- TASK TO COMPLETE
Set down again exactly the lines of the listing below that fall between the line holding "According to ML-r2SCAN+rVV10 with HSE06 band edges, monolayer" and the line holding "According to ML-r2SCAN, a HfSn", inclusive.

- RECORDS SHOWN
★ ★ ★ ★ ★

# Estimates from a network trained on simulations for real and hypothetical materials (not calculations)

At the ML-r2SCAN+rVV10 level, La(111)/MoSi₂(101) (remark: this method failed a lab check) shows a work of separation of 3.22 J/m².

At the ML-HSE06+SOC level, the In₀.₀₆₂₅Al₀.₁₂₅Ga₀.₈₁₂₅As₀.₇₅P₀.₂₅–ZnMgS (Zn content 50%) heterointerface, pseudomorphic on GaAs(001) (remark: this method failed a lab check) shows a hole barrier from the first layer into the second of 1.86 eV.

According to ML-r2SCAN, KAu2As (I-42d) (at 300 K) has an isotopically pure lattice thermal conductivity of 0.49 W/(m K).

According to ML-r2SCAN, a CoNi electrode on a-HfSiO₄, interfacial oxygen 7 nm⁻² (remark: a learned potential made the glass; this method failed a lab check) has an effective work function of 5.80 eV.

According to ML-r2SCAN+rVV10, Fd3̄m Ge(100) deposited on I4/mmm Ba₂SnO₄(001), coincidence cell 2 (remark: this method failed a lab check) has a work of separation of 0.94 J/m².

According to ML-r2SCAN+rVV10 with HSE06 band edges, a Na vacancy defect (Vac_Na) in sodium protactinium phosphide (NaPaP₂) (R3̄m) (remark: further charges may be stable) has a transition level above valence band (0/-1) of 0.11 eV.

According to ML-r2SCAN with HSE06 band edges, N at the Te position (N_Te) in β-tellurium(VI) oxide (remark: further charges may be stable) has a transition level above valence band (0/-1) of 2.01 eV.

According to ML-r2SCAN, nickel subsulphide (P4̄2₁m) has an estimated band gap of 0.00 eV.

According to ML-GW (G₀W₀@HSE06), ZnTa2N3 (P63/mcm) has an estimated band gap of 0.24 eV.

At the ML-HSE06 level, potassium sodium silver chloride (KNaAgCl₃) (C2/c) shows an estimated band gap of 4.15 eV.

At the ML-r2SCAN+rVV10 with HSE06 band edges level, monolayer ZrS₃ in contact with Co(0001) (remark: this method failed a lab check) shows an electron barrier of 0.16 eV.

At the ML-r2SCAN+rVV10 level, the (111) facet of yttrium scandium selenide (YScSe₃) (Pnma) shows a surface energy of 0.81 J/m2.

At the ML-r2SCAN+rVV10 level, amorphous 92MgO-8SrO (mol%) (remark: a learned potential made the glass) shows a formation energy of -2.82 eV/atom.

At the ML-r2SCAN+rVV10 level, a neutral S vacancy defect (Vac_S) in cesium titanium tantalum sulfide (CsTi₂TaS₆) (P6̄2m) (S-rich) shows a defect formation energy of 3.36 eV.

At the ML-r2SCAN level, hafnium titanium lead boride (Hf₃Ti₂PbB₈) (P6̄m2) shows a shear modulus of 163 GPa.

At the ML-r2SCAN level, a CaZr electrode on a-HfO₂ (remark: a learned potential made the glass) shows a unrelaxed work of separation of 3.03 J/m².

At the ML-r2SCAN+rVV10 level, Cc Cu₂GeS₃(010) deposited on I4mm Pb₂ZrTiO₆(110) [perovskite (100)] (remark: this method failed a lab check) shows a work of separation of 0.92 J/m².

At the ML-r2SCAN with HSE06's shift level, a-Si₀.₅₁B₀.₄₉O₀.₆₃₆N₀.₇₄₆ (remark: a learned potential made the glass; this method failed a lab check) shows an estimated Tauc gap of 4.86 eV.

At the ML-r2SCAN level, a dilute Ru solute in Fe (Fd-3m) shows a heat of solution from its element of 0.39 eV.

At the ML-HSE06 level, CsRbF6 (R-3) shows an estimated band gap of 4.01 eV.

At the ML-r2SCAN+rVV10 level, C2H4ONF (P-1) shows a shear modulus of 6.9 GPa.

According to ML-r2SCAN, the ordered KMg₀.₅Zn₀.₅F₃(201) surface (P4/mmm) has a surface energy of 0.65 J/m2.

According to ML-r2SCAN+D4, Bi₂PoSeTe (P2/m) has a bulk modulus of 28.7 GPa.

At the ML-r2SCAN+rVV10 level, HgCd4Se4S (Imm2) shows a mean electron mass of 0.084 m_e.

At the ML-r2SCAN+rVV10 level, AlGeP (P3m1) shows a mean lattice thermal conductivity with one isotope of each element at 300 K by the Boltzmann equation in r2SCAN of 55 W/(m K).

According to ML-HSE06, Ge at the Al position (Ge_Al) in aluminium niobate (C2/m) (remark: further charges may be stable) has a transition level above valence band (+1/0) of 4.41 eV.

According to ML-r2SCAN+rVV10 with HSE06 band edges, monolayer Bi2Te3 on VS2 (remark: this method failed a lab check) has an electron barrier of 0.26 eV.

At the ML-r2SCAN level, the (114) facet of scandium arsenide (Sc₁₁As₁₀) (I4/mmm) shows a work function of 3.87 eV.

According to ML-r2SCAN, a HfSn electrode on a-HfSiO₄ (remark: a learned potential made the glass) has a unrelaxed work of separation of 0.91 J/m².

At the ML-r2SCAN+rVV10 level, Cs6Br2Cl2O (P21) shows a shear modulus of 5.5 GPa.

At the ML-r2SCAN level, the intermetallic Sc₁₅Mn₈FeRh₉(112) surface (C2/m) shows a surface energy of 1.66 J/m2.

At the ML-r2SCAN level, the Ir–Ru antisite pair in intermetallic Co₂RuIrMg₄ (R3̄m) (charge: 0) shows an energy to exchange two nearby atoms of -0.29 eV.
Approximate values from a learned model for materials that may not exist.

Within ML-r²SCAN+rVV10 with HSE06 band edges, Fm-3m Ca(100) on P42/mnm MgF2(100) (remark: this method failed a lab check) is found to have an electron injection barrier of 1.43 eV.
orthorhombic LaOS(110) with a rhombohedral NiS(11$\bar{2}$0) overlayer was studied in ML-r²SCAN+rVV10 with HSE06 band edges (remark: this method failed a lab check), where its electron injection barrier equals 2.47 eV.
monoclinic TiS$_{3}$(001) with a hexagonal La(0001) overlayer was studied in ML-r²SCAN+rVV10 with HSE06 band edges (remark: this method failed a lab check), where its electron injection barrier equals 0.01 eV.
P4/mmm Sr2Nb5O9(001) on 6H SiC(10-10) was studied in ML-r²SCAN+rVV10 with HSE06 band edges (remark: this method failed a lab check), where its electron injection barrier equals 1.49 eV.
Within ML-r²SCAN+rVV10 with HSE06 band edges, Fm-3m TiN(100) on I-42d CuInTe2(110), fit 2 (remark: this method failed a lab check) is found to have an electron injection barrier of 0.49 eV.
half-Heusler YPtSb(110) with a face-centered cubic Pd(100) overlayer was studied in ML-r²SCAN+rVV10 with HSE06 band edges (remark: this method failed a lab check), where its electron injection barrier equals 0.72 eV.
Fddd TiSi2(111) on Fm-3m MnO(100) was studied in ML-r²SCAN+rVV10 with HSE06 band edges (remark: this method failed a lab check), where its electron injection barrier equals 1.33 eV.
Within ML-r²SCAN+rVV10 with HSE06 band edges, rhombohedral CaCN$_{2}$(11$\bar{2}$0) with a face-centered cubic Au(111) overlayer, fit 2 (remark: this method failed a lab check) is found to have an electron injection barrier of 3.42 eV.
orthorhombic BaI$_{2}$(100) with a cubic MgAg(110) overlayer was studied in ML-r²SCAN+rVV10 with HSE06 band edges (remark: this method failed a lab check), where its electron injection barrier equals 1.15 eV.
Within ML-r²SCAN+rVV10 with HSE06 band edges, cubic Ca$_{3}$SnO(100) with a CrSi2-type NbGe$_{2}$(10$\bar{1}$0) overlayer (remark: this method failed a lab check) is found to have an electron injection barrier of 0.74 eV.
orthorhombic Cs$_{2}$S$_{3}$(110) with a rutile-type IrO$_{2}$(110) overlayer was studied in ML-r²SCAN+rVV10 with HSE06 band edges (remark: this method failed a lab check), where its electron injection barrier equals 1.81 eV.
orthorhombic perovskite YScO$_{3}$(110) with a hexagonal NdGa$_{2}$(0001) overlayer was studied in ML-r²SCAN+rVV10 with HSE06 band edges (remark: this method failed a lab check; 4f levels left out), where its electron injection barrier equals 1.98 eV.
rhombohedral TlErS$_{2}$(0001) with a hexagonal Cr$_{2}$AlC(0001) overlayer was studied in ML-r²SCAN+rVV10 with HSE06 band edges (remark: this method failed a lab check; 4f levels left out), where its electron injection barrier equals 1.17 eV.
Within ML-r²SCAN+rVV10 with HSE06 band edges, P-3m1 Ni2In3(10-10) on I41/a SrMoO4(001) (remark: this method failed a lab check) is found to have an electron injection barrier of 0.68 eV.
Within ML-r²SCAN+rVV10 with HSE06 band edges, Fm-3m DyH2(110) on Fm-3m SrO(100) (remark: this method failed a lab check; 4f levels left out) is found to have an electron injection barrier of 0.60 eV.
Within ML-r²SCAN+rVV10 with HSE06 band edges, Fm-3m Ag(110) on I-42d CuGaTe2(110) (remark: this method failed a lab check) is found to have an electron injection barrier of 0.81 eV.
hexagonal BaAgP(10$\bar{1}$0) with a hexagonal Ru(10$\bar{1}$1) overlayer was studied in ML-r²SCAN+rVV10 with HSE06 band edges (remark: this method failed a lab check), where its electron injection barrier equals 0.67 eV.
Fm-3m Pt(111) on P4/nmm Ba2OTe(001), fit 2 was studied in ML-r²SCAN+rVV10 with HSE06 band edges (remark: this method failed a lab check), where its electron injection barrier equals 0.65 eV.
cubic BaSnO$_{3}$(100) with a hexagonal TaSi$_{2}$(0001) overlayer was studied in ML-r²SCAN+rVV10 with HSE06 band edges (remark: this method failed a lab check), where its electron injection barrier equals -0.48 eV.
Fd-3m TiW(110) [bcc (110)] on Fm-3m CaF2(110), fit 2 was studied in ML-r²SCAN+rVV10 with HSE06 band edges (remark: this method failed a lab check), where its electron injection barrier equals 2.42 eV.
Pm-3m YB6(111) on Fm-3m LiBr(100) was studied in ML-r²SCAN+rVV10 with HSE06 band edges (remark: this method failed a lab check), where its electron injection barrier equals 2.98 eV.
Within ML-r²SCAN+rVV10 with HSE06 band edges, orthorhombic FeP$_{2}$(010) with an orthorhombic HfSi(001) overlayer (remark: this method failed a lab check) is found to have an electron injection barrier of 0.28 eV.
Within ML-r²SCAN+rVV10 with HSE06 band edges, cubic Rb$_{2}$S(111) with an α-Ga(100) overlayer (remark: this method failed a lab check) is found to have an electron injection barrier of 1.17 eV.
Within ML-r²SCAN+rVV10 with HSE06 band edges, tetragonal PbTiO$_{3}$(100) with an orthorhombic PtSi(100) overlayer (remark: this method failed a lab check) is found to have an electron injection barrier of 0.42 eV.
Within ML-r²SCAN+rVV10 with HSE06 band edges, cubic AlAs(100) with a cubic Nb$_{3}$Sn(100) overlayer (remark: this method failed a lab check) is found to have an electron injection barrier of 0.95 eV.
proustite Ag$_{3}$AsS$_{3}$(11$\bar{2}$0) with a tetragonal Mo$_{2}$B(001) overlayer was studied in ML-r²SCAN+rVV10 with HSE06 band edges (remark: this method failed a lab check), where its electron injection barrier equals 1.16 eV.
monoclinic NiPS$_{3}$(001) with a Fe2P-type Pd$_{2}$Si(0001) overlayer was studied in ML-r²SCAN+rVV10 with HSE06 band edges (remark: this method failed a lab check), where its electron injection barrier equals 0.90 eV.
Within ML-r²SCAN+rVV10 with HSE06 band edges, monoclinic ScNbO$_{4}$(010) with a face-centered cubic Al(100) overlayer (remark: this method failed a lab check) is found to have an electron injection barrier of 0.54 eV.
Fm-3m ThSe(100) on Fm-3m Rb2O(111) was studied in ML-r²SCAN+rVV10 with HSE06 band edges (remark: this method failed a lab check), where its electron injection barrier equals 1.76 eV.
P42/mnm MoO2(100) on P4/nmm WO3(001) was studied in ML-r²SCAN+rVV10 with HSE06 band edges (remark: this method failed a lab check), where its electron injection barrier equals -0.61 eV.
rhombohedral RhF$_{3}$(10$\bar{1}$1) with a hexagonal CuS(0001) overlayer was studied in ML-r²SCAN+rVV10 with HSE06 band edges (remark: this method failed a lab check), where its electron injection barrier equals 1.45 eV.
Within ML-r²SCAN+rVV10 with HSE06 band edges, zircon-type CaCrO$_{4}$(100) with a pyrite-type PdSb$_{2}$(100) overlayer (remark: this method failed a lab check) is found to have an electron injection barrier of 0.31 eV.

★ ★ ★ ★ ★

- WORKED SOLUTION
According to ML-r2SCAN+rVV10 with HSE06 band edges, monolayer Bi2Te3 on VS2 (remark: this method failed a lab check) has an electron barrier of 0.26 eV.

At the ML-r2SCAN level, the (114) facet of scandium arsenide (Sc₁₁As₁₀) (I4/mmm) shows a work function of 3.87 eV.

According to ML-r2SCAN, a HfSn electrode on a-HfSiO₄ (remark: a learned potential made the glass) has a unrelaxed work of separation of 0.91 J/m².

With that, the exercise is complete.